Each record below needs to be copied out exactly as it stands.

┌─ Data extracts

Calculated properties

## gaseous Ru(CO)(CNMe)⁻, anion of: carbonyl(methyl isocyanide)ruthenium
ωB97M-V//ωB97X-D3(BJ) results
ground-state spin multiplicity (2S + 1): 2

## gaseous P(SH)⁻, anion of: (sulfanyl)phosphorus
ωB97M-V//ωB97X-D3(BJ) results
ground-state spin multiplicity (2S + 1): 2

## gaseous RuO2(OH)⁻, anion of: hydroxodioxoruthenium
ωB97M-V//ωB97X-D3(BJ) results
ground-state spin multiplicity (2S + 1): 1

## gaseous RuCl(CO)3⁻, anion of: tricarbonylchlororuthenium
ωB97M-V//ωB97X-D3(BJ) results
ground-state spin multiplicity (2S + 1): 1

## gaseous WOCl2⁺, cation of: dichlorooxotungsten
ωB97M-V//ωB97X-D3(BJ) results
ground-state spin multiplicity (2S + 1): 2

## gaseous Ru(OAc)2, name: bis(acetato)ruthenium
ωB97M-V//ωB97X-D3(BJ) results
ground-state spin multiplicity (2S + 1): 3

## gaseous SnMe(CF3), name: methyl(trifluoromethyl)tin
ωB97M-V//ωB97X-D3(BJ) results
ground-state spin multiplicity (2S + 1): 1

## gaseous FeI(CO)2⁻, anion of: dicarbonyliodoiron
ωB97M-V//ωB97X-D3(BJ) results
remark: spin-contaminated
ground-state spin multiplicity (2S + 1): 3

## gaseous V(O)H2⁺, rearranged, cation of: dihydridooxovanadium
ωB97M-V//ωB97X-D3(BJ) results
ground-state spin multiplicity (2S + 1): 3

## gaseous MoBr2(CO)2, name: dibromodicarbonylmolybdenum
ωB97M-V//ωB97X-D3(BJ) results
ground-state spin multiplicity (2S + 1): 3

## gaseous Ni(cyclo[C(CHCH3)CHCHCHCH])(EtCp)
ωB97M-V//ωB97X-D3(BJ) results
spin multiplicity of the ground state: 2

└─

--- Finished exercise ---
Calculated properties

## gaseous Ru(CO)(CNMe)⁻, anion of: carbonyl(methyl isocyanide)ruthenium
ωB97M-V//ωB97X-D3(BJ) results
ground-state spin multiplicity (2S + 1): 2

## gaseous P(SH)⁻, anion of: (sulfanyl)phosphorus
ωB97M-V//ωB97X-D3(BJ) results
ground-state spin multiplicity (2S + 1): 2

## gaseous RuO2(OH)⁻, anion of: hydroxodioxoruthenium
ωB97M-V//ωB97X-D3(BJ) results
ground-state spin multiplicity (2S + 1): 1

## gaseous RuCl(CO)3⁻, anion of: tricarbonylchlororuthenium
ωB97M-V//ωB97X-D3(BJ) results
ground-state spin multiplicity (2S + 1): 1

## gaseous WOCl2⁺, cation of: dichlorooxotungsten
ωB97M-V//ωB97X-D3(BJ) results
ground-state spin multiplicity (2S + 1): 2

## gaseous Ru(OAc)2, name: bis(acetato)ruthenium
ωB97M-V//ωB97X-D3(BJ) results
ground-state spin multiplicity (2S + 1): 3

## gaseous SnMe(CF3), name: methyl(trifluoromethyl)tin
ωB97M-V//ωB97X-D3(BJ) results
ground-state spin multiplicity (2S + 1): 1

## gaseous FeI(CO)2⁻, anion of: dicarbonyliodoiron
ωB97M-V//ωB97X-D3(BJ) results
remark: spin-contaminated
ground-state spin multiplicity (2S + 1): 3

## gaseous V(O)H2⁺, rearranged, cation of: dihydridooxovanadium
ωB97M-V//ωB97X-D3(BJ) results
ground-state spin multiplicity (2S + 1): 3

## gaseous MoBr2(CO)2, name: dibromodicarbonylmolybdenum
ωB97M-V//ωB97X-D3(BJ) results
ground-state spin multiplicity (2S + 1): 3

## gaseous Ni(cyclo[C(CHCH3)CHCHCHCH])(EtCp)
ωB97M-V//ωB97X-D3(BJ) results
spin multiplicity of the ground state: 2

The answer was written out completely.